=== WORK REQUEST ===
Take the data below and extract the lines from the one with "Calculations on the reaction O-[C3H9Si]*" to the one with "Calculations on the reaction OH*", inclusive, exactly as written.

=== Stored data entries ===
Computed values

With transition-state theory on r2SCAN+rVV10, we obtain for the reaction O-[C4H12NSi]* + AlMe3 → O-AlMe2* + [C4H12NSi]Me (AlMe3 = trimethylaluminium) at a full inhibitor layer of bis(dimethylamino)dimethylsilane (bound by SiMe2(NMe2)2 + H* → SiC4H12N* + C2H7N; 2.1 per nm²) on a-SiO2 (4.1 OH/nm²) (1.45 nm² cell, gas at 10 Pa) (remark: not checked against measurements; one patch of a glass that a learned potential made; other bonds change too; the slab has a lower form; with estimated vibrations) a log10(net TOF / s⁻¹) at 150 °C, without competing reactions of -10.5, a log10(net TOF / s⁻¹) at 250 °C, without competing reactions of -8.2 and a log10(net TOF / s⁻¹) at 350 °C, without competing reactions of -7.1.
With transition-state theory on rev-vdW-DF2//r2SCAN+rVV10, we obtain for the reaction AlMe2(OiPr) → AlMe(OiPr)* + Me* (AlMe2(OiPr) = isopropoxodimethylaluminium) at a full inhibitor layer of butanethiol (bound by BuSH → C4H9S* + ½ H2; 6.1 per nm²), less one molecule per cell, on Cu(111) (clean surface) (1.48 nm² cell, gas at 10 Pa) (remark: not checked against measurements; the product can fall back, so it assumes a further step that takes 1 s; with estimated vibrations) a log10(net TOF / s⁻¹) at 150 °C, without competing reactions of -13.7, a log10(net TOF / s⁻¹) at 250 °C, without competing reactions of -13.9 and a log10(net TOF / s⁻¹) at 350 °C, without competing reactions of -14.0.
With transition-state theory on r2SCAN+rVV10, we obtain for the reaction MoF6 → MoF6* (between the inhibitors) at a full inhibitor layer of bis(dimethylamino)dimethylsilane (bound by SiMe2(NMe2)2 → SiC4H12N* + C2H6N*; 1.1 per nm²), less one molecule per cell, on TiN(100) (clean surface) (1.78 nm² cell, gas at 10 Pa) (remark: not checked against measurements; a lower path may exist; from a constrained structure, not a true saddle; the top may be a constrained point on the way into the layer; with estimated vibrations) a log10(net TOF / s⁻¹) at 250 °C, without competing reactions of -25.7, a log10(net TOF / s⁻¹) at 400 °C, without competing reactions of -16.7 and a log10(net TOF / s⁻¹) at 550 °C, without competing reactions of -11.0.
Calculations on the reaction O-[C6H15Si]* + MoCl5 → O-MoCl4* + [C6H15Si]Cl at a full inhibitor layer of butyl(dimethylamino)dimethylsilane (bound by SiMe2(nBu)(NMe2) + H* → SiC6H15* + C2H7N; 2.7 per nm²) on a-Al2O3 (7.2 OH/nm²) (1.11 nm² cell, gas at 10 Pa) with transition-state theory on r2SCAN+rVV10 (remark: not checked against measurements; an unconfirmed saddle; one patch of a glass that a learned potential made; the separated products may be too high; the slab has a lower form; with estimated vibrations) yield a log10(net TOF / s⁻¹) at 250 °C, without competing reactions of -14.6, a log10(net TOF / s⁻¹) at 400 °C, without competing reactions of -11.9 and a log10(net TOF / s⁻¹) at 550 °C, without competing reactions of -10.2.
Calculations on the reaction MoO2Cl2 → MoOCl2* + O* at a full inhibitor layer of butylphosphonic acid (bound by BuPO3H2 → PC4H10O3* + ½ H2; 5.9 per nm²) on bare Mo(110) (1.54 nm² cell, gas at 10 Pa) with transition-state theory on optB88-vdW//r2SCAN+rVV10 (remark: not checked against measurements; a structure isn't fully relaxed; from a constrained structure, not a true saddle; its electronic state is in doubt; the adsorbed precursor is ionized, so this holds only at about one per cell; the final products' energy is unknown; the inhibitors move aside, over an unknown barrier; with estimated vibrations) yield a log10(net TOF / s⁻¹) at 250 °C, without competing reactions of -49.1, a log10(net TOF / s⁻¹) at 400 °C, without competing reactions of -38.4 and a log10(net TOF / s⁻¹) at 550 °C, without competing reactions of -31.6.
With transition-state theory on r2SCAN+rVV10, we obtain for the reaction [C2H3O2]* + Mo(CO)6 → [C2H3O2]Mo(CO)5* + CO at a full inhibitor layer of acetic acid (bound by AcOH + NH2* → C2H3O2* + NH3; 4.3 per nm²), less one molecule per cell, on amorphous Si3N4 surface with 4.3 NH2 nm⁻² and 4.3 NH nm⁻² (1.16 nm² cell, gas at 10 Pa) (remark: not checked against measurements; its edge-sharing tetrahedra may be unusually reactive; one patch of a glass that a learned potential made; the slab has a lower form; with estimated vibrations) a log10(net TOF / s⁻¹) at 150 °C, without competing reactions of -7.3, a log10(net TOF / s⁻¹) at 250 °C, without competing reactions of -5.8 and a log10(net TOF / s⁻¹) at 350 °C, without competing reactions of -4.8.
Calculations on the reaction [C4H10O3P]* + MoCl5 → Cl* + [C4H10O3P]MoCl4* at a full inhibitor layer of butylphosphonic acid (bound by BuPO3H2 → PC4H10O3* + ½ H2; 5.4 per nm²), less one molecule per cell, on W(110) (clean surface) (1.48 nm² cell, gas at 10 Pa) with transition-state theory on optB88-vdW//r2SCAN+rVV10 (remark: not checked against measurements; from a constrained structure, not a true saddle; the adsorbed precursor is ionized, so this holds only at about one per cell; the product can fall back, so it assumes a further step that takes 1 s; the reference layer relaxed to a lower form; the top may be a constrained point on the way into the layer; with estimated vibrations) yield a log10(net TOF / s⁻¹) at 250 °C, without competing reactions of 1.0, a log10(net TOF / s⁻¹) at 400 °C, without competing reactions of 0.4 and a log10(net TOF / s⁻¹) at 550 °C, without competing reactions of 0.0.
With transition-state theory on optB88-vdW//r2SCAN+rVV10, we obtain for the reaction HfCp(NMe2)3 → Hf(C5H5)(NMe2)2* + NMe2* (HfCp(NMe2)3 = (cyclopentadienyl)tris(dimethylamido)hafnium) on Ru(0001) (clean surface) (1.01 nm² cell, gas at 10 Pa) (remark: r2SCAN+rVV10 missed its lab check on sticking probabilities; crowded by its periodic images; the product can fall back, so it assumes a further step that takes 1 s; with estimated vibrations) a log10(net TOF / s⁻¹) at 150 °C, without competing reactions of -6.4, a log10(net TOF / s⁻¹) at 250 °C, without competing reactions of -5.2, a log10(net TOF / s⁻¹) at 350 °C, without competing reactions of -4.5 and a log10(net TOF / s⁻¹) at 450 °C, without competing reactions of -5.2.
Calculations on the reaction O-H* + Hf(OtBu)4 → O-Hf(OtBu)3* + tBuOH (Hf(OtBu)4 = tetrakis(tert-butoxo)hafnium) at a full inhibitor layer of trimethoxy(propyl)silane (bound by Si(nPr)(OMe)3 + H* → SiC5H13O2* + CH4O; 2.5 per nm²) on a-HfO2 (6.7 OH/nm²) (1.19 nm² cell, gas at 10 Pa) with transition-state theory on HSE06-D3(BJ)//r2SCAN+rVV10 (remark: not checked against measurements; crowded by its periodic images; from a constrained structure, not a true saddle; one patch of a glass that a learned potential made; the final products' energy is unknown; with estimated vibrations) yield a log10(net TOF / s⁻¹) at 150 °C, without competing reactions of -52.2, a log10(net TOF / s⁻¹) at 250 °C, without competing reactions of -43.8 and a log10(net TOF / s⁻¹) at 350 °C, without competing reactions of -38.1.
With transition-state theory on r2SCAN+rVV10, we obtain for the reaction O-H* + Ru(tmm)(CO)3 → O-Ru(CO)3(tmm·H)* (Ru(tmm)(CO)3 = tricarbonyl(trimethylenemethane)ruthenium) at a full inhibitor layer of bis(dimethylamino)dimethylsilane (bound by SiMe2(NMe2)2 + H* → SiC4H12N* + C2H7N; 2.0 per nm²), less one molecule per cell, on amorphous TiO2 with 4.1 OH per nm² (1.46 nm² cell, gas at 10 Pa) (remark: not checked against measurements; one patch of a glass that a learned potential made; the product can fall back, so it assumes a further step that takes 1 s; with estimated vibrations) a log10(net TOF / s⁻¹) at 150 °C, without competing reactions of -6.6, a log10(net TOF / s⁻¹) at 250 °C, without competing reactions of -7.7 and a log10(net TOF / s⁻¹) at 350 °C, without competing reactions of -8.7.
Calculations on the reaction O-H* + MoCl5 → O-MoCl4* + HCl at a full inhibitor layer of (dimethylamino)trimethylsilane (bound by SiMe3(NMe2) + H* → SiC3H9* + C2H7N; 2.7 per nm²), less one molecule per cell, on amorphous WO3 with 4.1 OH per nm² (a model of tungsten's native oxide) (1.46 nm² cell, gas at 10 Pa) with transition-state theory on HSE06-D3(BJ)//r2SCAN+rVV10 (remark: not checked against measurements; a product has no bond to the surface, and might desorb; a surface atom is drawn up, over an unknown barrier; from a constrained structure, not a true saddle; its electronic state is in doubt; may be too low, as electrons probably enter the slab's coarsely sampled conduction band; one patch of a glass that a learned potential made; with estimated vibrations) yield a log10(net TOF / s⁻¹) at 250 °C, without competing reactions of -6.9, a log10(net TOF / s⁻¹) at 400 °C, without competing reactions of -5.5 and a log10(net TOF / s⁻¹) at 550 °C, without competing reactions of -4.5.
Calculations on the reaction O-[C3H9Si]* + MoO2Cl2 → O-MoOCl2(O[C3H9Si])* at a full inhibitor layer of (dimethylamino)trimethylsilane (bound by SiMe3(NMe2) + H* → SiC3H9* + C2H7N; 3.9 per nm²) on amorphous Ta2O5 with 4.7 OH per nm² (1.27 nm² cell, gas at 10 Pa) with transition-state theory on r2SCAN+rVV10 (remark: not checked against measurements; one patch of a glass that a learned potential made; the product can fall back, so it assumes a further step that takes 1 s; the slab has a lower form; with estimated vibrations) yield a log10(net TOF / s⁻¹) at 250 °C, without competing reactions of -20.1, a log10(net TOF / s⁻¹) at 400 °C, without competing reactions of -17.2 and a log10(net TOF / s⁻¹) at 550 °C, without competing reactions of -16.7.
Calculations on the reaction OH* + EtOH → OEt* + H2O (EtOH = ethanol) on hydroxylated monoclinic ZrO2(-111) with 4.5 bridging OH nm⁻² (1.33 nm² cell, gas at 10 Pa) with transition-state theory on r2SCAN+rVV10 (remark: this method missed its lab check on sticking probabilities; an upper limit; includes a rearrangement of the surface; no saddle was found) yield a log10(net TOF / s⁻¹) at 150 °C, without competing reactions of 4.5, a log10(net TOF / s⁻¹) at 250 °C, without competing reactions of 4.5, a log10(net TOF / s⁻¹) at 350 °C, without competing reactions of 4.4 and a log10(net TOF / s⁻¹) at 450 °C, without competing reactions of 4.3.
Calculations on the reaction Ru(tmm)(CO)3 → C7H5O3Ru* + H* (by C-H scission; Ru(tmm)(CO)3 = tricarbonyl(trimethylenemethane)ruthenium) at a full inhibitor layer of acetic acid (bound by AcOH → C2H3O2* + ½ H2; 6.8 per nm²), less one molecule per cell, on bare Co(0001) (1.47 nm² cell, gas at 10 Pa) with transition-state theory on r2SCAN+rVV10 (remark: not checked against measurements; an unconfirmed saddle; assumes that the H is carried off; the inhibitors move aside, over an unknown barrier; the top may be a constrained point on the way into the layer; with estimated vibrations) yield a log10(net TOF / s⁻¹) at 150 °C, without competing reactions of -9.4, a log10(net TOF / s⁻¹) at 250 °C, without competing reactions of -7.9 and a log10(net TOF / s⁻¹) at 350 °C, without competing reactions of -6.8.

=== EXPECTED ANSWER ===
Calculations on the reaction O-[C3H9Si]* + MoO2Cl2 → O-MoOCl2(O[C3H9Si])* at a full inhibitor layer of (dimethylamino)trimethylsilane (bound by SiMe3(NMe2) + H* → SiC3H9* + C2H7N; 3.9 per nm²) on amorphous Ta2O5 with 4.7 OH per nm² (1.27 nm² cell, gas at 10 Pa) with transition-state theory on r2SCAN+rVV10 (remark: not checked against measurements; one patch of a glass that a learned potential made; the product can fall back, so it assumes a further step that takes 1 s; the slab has a lower form; with estimated vibrations) yield a log10(net TOF / s⁻¹) at 250 °C, without competing reactions of -20.1, a log10(net TOF / s⁻¹) at 400 °C, without competing reactions of -17.2 and a log10(net TOF / s⁻¹) at 550 °C, without competing reactions of -16.7.
Calculations on the reaction OH* + EtOH → OEt* + H2O (EtOH = ethanol) on hydroxylated monoclinic ZrO2(-111) with 4.5 bridging OH nm⁻² (1.33 nm² cell, gas at 10 Pa) with transition-state theory on r2SCAN+rVV10 (remark: this method missed its lab check on sticking probabilities; an upper limit; includes a rearrangement of the surface; no saddle was found) yield a log10(net TOF / s⁻¹) at 150 °C, without competing reactions of 4.5, a log10(net TOF / s⁻¹) at 250 °C, without competing reactions of 4.5, a log10(net TOF / s⁻¹) at 350 °C, without competing reactions of 4.4 and a log10(net TOF / s⁻¹) at 450 °C, without competing reactions of 4.3.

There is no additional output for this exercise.